## [Work instruction]
The sole answer should be the number of lines in the material below that hold "surface".
-- Opening Marker --
# A fitted model's guesses (not calculations)

When Ga₂Te₂ClF₇ (P-3) is calculated with ML-DFT-r2SCAN, the high-frequency dielectric constant ε∞ (r2SCAN) is 3.35. When BaMoF₆ (P312) is calculated with ML-r²SCAN+U, the predicted Eg is 2.02 eV. We ran ML-DFT-r2SCAN on TmAgW₂O₈ (I-4) and found that its clamped-ion dielectric permittivity ε(∞) is 4.48. We ran ML-r²SCAN+rVV10 on Gd₂SiTe (P4/mmm) and found that its predicted Eg is 0.00 eV. We ran ML-HSE06 with spin–orbit coupling on the junction between AlP₀.₁₂₅As₀.₈₇₅ and In₀.₄₃₇₅Al₀.₅₆₂₅As₀.₃₇₅P₀.₆₂₅, (001) orientation, at the in-plane lattice constant of In₀.₄₇₅Al₀.₅₂₅As (remark: this method failed a lab check) and found that its electron barrier from the first layer into the second layer is 0.15 eV. We ran ML-r²SCAN+rVV10 on a-Hf–Zr–La–O (21.6 at.% Hf, 7.2 at.% Zr, 5.5 at.% La and 65.8 at.% O) (remark: a learned potential made the glass) and found that its tensile modulus is 131 GPa. We ran ML-DFT-r2SCAN on Li₄Y₈AlN₈ (Cm) and found that its ρ(300 K) is 41.3 uOhm cm. When Pt3Sn(111) on Ti-ended CaTiO3(010) (orthorhombic perovskite structure) is calculated with ML-r²SCAN+rVV10 (remark: this method failed a lab check), the work of interfacial separation per unit area is 1.06 J/m². We ran an ML model of a dielectric-dependent hybrid with spin–orbit coupling on β-Al1.25Ga0.75O3/β-In0.25Ga1.75O3 on β-Al0.25Ga1.75O3(010) (remark: this method failed a lab check) and found that its electron barrier from the first layer into the second layer is -1.57 eV. We ran ML-r²SCAN and HSE06 on K₄CuTa₅O₁₅Cl (P4) and found that its ε(0) is 56.6. When Y₃FeH₈C₉N₈ (P-1) (at 300 kelvin) is calculated with ML-DFT-r2SCAN, the isotopically pure lattice thermal conductivity is 2.44 W m-1 K-1. We ran ML-RPBE on a (100) slab of ordered Hg₀.₄Zn₀.₆O (P2₁) and found that its DFT (RPBE) adsorption energy for N* is 2.80 eV.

# ML estimates for real and hypothetical materials (not calculations)

ordered Mg0.5Hg0.5Se0.5S0.5 in R3m, Al-on-Mg substitution; an ML model of the study of a defect (r2SCAN+rVV10, against HSE06's band edges) (remark: further charges may be stable); defect's formation energy in mid-gap, under the growth that favours it -0.10 eV
C2H3AgN4 in C2/c; ML-r2SCAN+rVV10; predicted band gap 3.43 eV
MgGa2C2 in P-3m1, neutral C-site vacancy, C-rich; ML-DFT-r2SCAN; formation energy 1.19 eV
NaF(100) (Fm-3m)/ZnSiO3(110) (C2/c) heterostructure; ML-r2SCAN+rVV10 with HSE06 band edges; valence offset (film less substrate) -1.10 eV
Rb2Y4SiTe6O16 in Pm-3; ML-DFT-r2SCAN; hole mass 7.1 m_e
Ga2Sn6Te2As2S3 in P21/m, Se-on-As substitution; ML-r2SCAN+rVV10 with HSE06 band edges (remark: further charges may be stable); transition level above valence band (+1/0) 0.44 eV
Ba0.5Ca0.5Hf0.25Sn0.75O3/KNbO3 heterojunction, coherently strained to (001)-oriented La0.5Bi0.5Al0.5Sc0.5O3; an ML model of a dielectric-dependent hybrid + SOC (remark: this method failed a lab check); hole barrier from the first layer into the second -0.53 eV
amorphous Si40Y39Ti12Mg9 oxide; ML-DFT-r2SCAN (remark: a learned potential made the glass); formation energy -3.32 eV/atom
TaW4Ge2 in P-1; ML-DFT-r2SCAN; predicted band gap 0.00 eV
Bi2(SeO3)2(SeO4) in C2/c, Br-on-O substitution; ML-r2SCAN with HSE06 band edges (remark: further charges may be stable); transition level above valence band (0/-1) 3.18 eV
Ti2Nb18Hg3Cd in P63/mmc, (0001) surface; ML-RPBE; adsorption energy of H by RPBE -0.72 eV
BaSe(100) (Fm-3m)/RbLaS2(0001) (R-3m) heterostructure; ML-r2SCAN+rVV10 with HSE06 band edges; valence offset (film less substrate) -1.51 eV
Fm-3m PbSe(110) on Fd-3m Si(110); ML-r2SCAN+rVV10 with HSE06 band edges; valence offset (film less substrate) -0.03 eV
IrSi(101) (Pnma)/TlCl(110) (Pm-3m) interface; ML-r2SCAN+rVV10 (remark: this method failed a lab check); work of separation 0.78 J/m²
Al2CdHg2Te4Se2 in Imm2; ML-r2SCAN+rVV10; shear modulus 16.1 GPa
I4/mmm Sr2ZnN2(001) on Pnma GeS(100); ML-r2SCAN+rVV10 with HSE06 band edges; valence offset (film less substrate) 0.53 eV
CaZnMn(AsO4)2(OF)·F2O in P1; ML-r2SCAN+U; formation energy -1.81 eV/atom
Sr2CdUO6 in P21/c; ML-DFT-r2SCAN; static dielectric constant 15.3
HfCu3 in Pmm2; ML-DFT-r2SCAN; shear modulus 44.4 GPa
amorphous titanium-silicon-boron (17 at.% Ti, 62 at.% Si and 21 at.% B); ML-DFT-r2SCAN (remark: a learned potential made the glass); density 4.06 g/cm³
amorphous Ge34.6Ti2.6O39.6N23.2; ML-DFT-r2SCAN (remark: a learned potential made the glass); predicted gap with tail states 2.31 eV
VCr2B4 in Immm; ML-DFT-r2SCAN; shear modulus 228 GPa
LaIn5 in Fmm2; ML-DFT-r2SCAN; resistivity at 300 K 39.2 μΩ cm
ML PtSe2/Hf(10-10); ML-r2SCAN+rVV10 with HSE06 band edges (remark: this method failed a lab check); electron barrier 1.69 eV
Hf4AgSn3As2 (0001) in R-3m; ML-DFT-r2SCAN; work function 4.35 eV
SiO2 with a La3Sc overlayer; ML-DFT-r2SCAN (remark: a learned potential made the glass; this method failed a lab check); effective work function 3.18 eV
Li8PbO6 in R-3, F-on-O substitution; ML-DFT-HSE06 (remark: further charges may be stable); transition level above valence band (+1/0) 3.32 eV
CrAsTe in P213; ML-DFT-HSE06; electronic permittivity 15.8
Y3Pd4 in R-3, (4-3-11) surface; ML-DFT-r2SCAN; surface energy 1.26 J/m2
AlTi3N2 MAX phase; ML-DFT-r2SCAN (remark: without LO-TO splitting); highest zone-center phonon 598 cm-1
Ga0.125In0.875As/Al0.1875In0.8125As heterojunction, coherently strained to (110)-oriented GaSb; ML-HSE06 + SOC (remark: this method failed a lab check); electron barrier from the first layer into the second 0.22 eV
Li4Sn3BS9 (1-12) in P-1; ML-r2SCAN+rVV10; ionization potential 5.69 eV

cubic Laves phase YPt2(100) on tetragonal K2UO4(001) | ML-r²SCAN+rVV10 with HSE06 band edges (remark: this method failed a lab check) | electron barrier 0.57 eV
non-crystalline Te0.48Si0.27Ti0.19Ba0.06O1.94 | ML-r²SCAN with HSE06's shift (remark: a learned potential made the glass; this method failed a lab check) | estimated Tauc gap 3.75 eV
hexagonal Ti(0001) on monoclinic La2Si2O7(001) | ML-r²SCAN+rVV10 with HSE06 band edges (remark: this method failed a lab check) | electron barrier 2.23 eV
(B2O3)0.36(GeO2)0.317(SiO2)0.245(Ta2O5)0.079 glass | ML-r2SCAN meta-GGA (remark: a learned potential made the glass) | static dielectric constant 5.10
Estimates, from a fitted model

ML-estimated formation enthalpy [eV atom⁻¹]
As₂WO₄(SeO₃)₂: -1.3
Ga₁₃Ti₅ intermetallic: -0.41
sulfur tetrabromide (SBr₄): -0.13
potassium orthophosphate (K₃PO₄): -2.5
Sb₃Se₄: -0.25
NaIn(NO3)4: -0.65
Sm₃Sn₃As₅ (samarium tin arsenide): -0.9
Co₃Ge (cobalt germanide): -0.13
Os₂O (osmium oxide): -0.18
Cu₃W₅ intermetallic: 0.14
Ba₅Ni₃O₈ (barium nickel oxide): -2.3
Cl2F: -0.40
Se0.8Te0.2: -0.01
Sr6Fe3I3N7: -1.0
K₃TbI₆ (potassium terbium iodide): -1.7
Dy₄Zr₃Tc₄O₂₀ (dysprosium zirconium technetium oxide): -3.0
thallic sulfide (Tl₂S₃): -0.24
Sr9Rh8O24: -2.0
Sc₂FePt intermetallic (Pm3̄m): -0.69
Cu₀.₅₅₂Ni₀.₃₆₈Co₂.₀₇S₄ (copper nickel cobalt sulfide): -0.51
NaN (sodium nitride): -0.09
PrFe intermetallic: 0.01
NaIn₅Te₈ (sodium indium telluride): -0.49
RuO4: -0.64
PrHf₁₂Nb₃C₁₇ (praseodymium hafnium niobium carbide): -1.0
KGaBP₂HO₉: -2.4
Nb5Al3: -0.30
Co₀.₉₁S₀.₀₉O₂: -1.1
Ca(SbTe₃)₂: -0.45
Nd₅Y₃ intermetallic: -0.06
IH₃: 0.09
CsPd₅ intermetallic: -0.04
-- Closing Marker --
## [Answer for the task]
2